Work instructions
In full and without deviation, reproduce the records that follow.

Top of The input

First-principles data

Cd2Zn3SSe4 (C2, monoclinic) | PBEsol | transverse acoustic velocity vT in polycrystalline form: 2.077 km s⁻¹ | elastic Debye temperature θD: 241.2 K
IrRh5Al8 (P2/m, monoclinic) | PET-MAD-S 1.6 (machine-learned potential) | transverse acoustic velocity vT in polycrystalline form: 3.087 km s⁻¹ | elastic Debye temperature θD: 419.6 K
Sr8BiSb3O2 (Amm2, orthorhombic) | MACE-MPA-0 (machine-learned potential) | transverse acoustic velocity vT in polycrystalline form: 2.287 km s⁻¹ | elastic Debye temperature θD: 239.6 K
V2FePt5 (Cmmm, orthorhombic) | MACE-MPA-0 (machine-learned potential) | transverse acoustic velocity vT in polycrystalline form: 2.739 km s⁻¹ | elastic Debye temperature θD: 372.4 K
compound & symmetry & theory & remark & energy of mixing ΔE$_{mix}$ (reference states: ScN and ScP, both in space group Fm$\bar{3}$m) [meV/atom] \\
\hline
Sc4PN3 & Pm-3m & PBEsol & doubtful: the cell and its end members may not have kept one structure & 352.4 \\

Formula  Space group  Case  Functional  Remark  Vacuum work function [eV]
AgAu2RhSc4 (11-20) surface  #166  9.4 Å film  r2SCAN  -  3.51
PdPtTe4  -  (110) surface slab, about 12 Å thick (on the ordered crystal's own axes), with S for the outermost Te  PBEsol  -  4.92
PtZnCaGe2 (100) surface  #119  6.2 Å film  r2SCAN+SOC  -  3.98
V3Te2  #139  2D sheet, 1 layer  MS-PBEl  -  3.88
OsTaSb  -  (110) surface slab, about 13 Å thick (on the ordered crystal's own axes)  PBEsol  -  4.37
Al12Ru (001) surface  #204  11.2 Å film  TASK  -  3.83
AuTaHf2 (110) surface  #123  4.7 Å film  SG4  -  3.96
Ti5Ru4Ga  P4/mmm  (110) surface, 6.5 Å film  HSE06  -  4.68
In2Ir  -  (110) surface slab, about 9 Å thick, with Zn for the outermost In  PBEsol  -  4.61
InAg2Sr2 (100) surface  #15  20.5 Å film  HSE06  -  2.41
Nb2TiSnS8  -  2D sheet  HSE06  -  5.92
GaNi4Pt4  -  (100) surface slab, about 8 Å thick (on the ordered crystal's own axes), with Fe for the outermost Ni  HSE06  doubtful  4.25
GaFe4Ti5 (101) surface  #123  11.5 Å film  PBEsol  -  3.96
ordered CaGa1.5Al0.5  -  (010) surface slab, about 9 Å thick (on the ordered crystal's own axes)  HSE06  doubtful: this k-mesh is coarse for a metal  3.84
Sc3O (10-10) surface  #167  4.8 Å film  SG4  -  2.87
Ni8P (101) surface  #139  9.4 Å film  HSE06  doubtful  4.18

Bottom of The input

Final answer
First-principles data

Cd2Zn3SSe4 (C2, monoclinic) | PBEsol | transverse acoustic velocity vT in polycrystalline form: 2.077 km s⁻¹ | elastic Debye temperature θD: 241.2 K
IrRh5Al8 (P2/m, monoclinic) | PET-MAD-S 1.6 (machine-learned potential) | transverse acoustic velocity vT in polycrystalline form: 3.087 km s⁻¹ | elastic Debye temperature θD: 419.6 K
Sr8BiSb3O2 (Amm2, orthorhombic) | MACE-MPA-0 (machine-learned potential) | transverse acoustic velocity vT in polycrystalline form: 2.287 km s⁻¹ | elastic Debye temperature θD: 239.6 K
V2FePt5 (Cmmm, orthorhombic) | MACE-MPA-0 (machine-learned potential) | transverse acoustic velocity vT in polycrystalline form: 2.739 km s⁻¹ | elastic Debye temperature θD: 372.4 K
compound & symmetry & theory & remark & energy of mixing ΔE$_{mix}$ (reference states: ScN and ScP, both in space group Fm$\bar{3}$m) [meV/atom] \\
\hline
Sc4PN3 & Pm-3m & PBEsol & doubtful: the cell and its end members may not have kept one structure & 352.4 \\

Formula  Space group  Case  Functional  Remark  Vacuum work function [eV]
AgAu2RhSc4 (11-20) surface  #166  9.4 Å film  r2SCAN  -  3.51
PdPtTe4  -  (110) surface slab, about 12 Å thick (on the ordered crystal's own axes), with S for the outermost Te  PBEsol  -  4.92
PtZnCaGe2 (100) surface  #119  6.2 Å film  r2SCAN+SOC  -  3.98
V3Te2  #139  2D sheet, 1 layer  MS-PBEl  -  3.88
OsTaSb  -  (110) surface slab, about 13 Å thick (on the ordered crystal's own axes)  PBEsol  -  4.37
Al12Ru (001) surface  #204  11.2 Å film  TASK  -  3.83
AuTaHf2 (110) surface  #123  4.7 Å film  SG4  -  3.96
Ti5Ru4Ga  P4/mmm  (110) surface, 6.5 Å film  HSE06  -  4.68
In2Ir  -  (110) surface slab, about 9 Å thick, with Zn for the outermost In  PBEsol  -  4.61
InAg2Sr2 (100) surface  #15  20.5 Å film  HSE06  -  2.41
Nb2TiSnS8  -  2D sheet  HSE06  -  5.92
GaNi4Pt4  -  (100) surface slab, about 8 Å thick (on the ordered crystal's own axes), with Fe for the outermost Ni  HSE06  doubtful  4.25
GaFe4Ti5 (101) surface  #123  11.5 Å film  PBEsol  -  3.96
ordered CaGa1.5Al0.5  -  (010) surface slab, about 9 Å thick (on the ordered crystal's own axes)  HSE06  doubtful: this k-mesh is coarse for a metal  3.84
Sc3O (10-10) surface  #167  4.8 Å film  SG4  -  2.87
Ni8P (101) surface  #139  9.4 Å film  HSE06  doubtful  4.18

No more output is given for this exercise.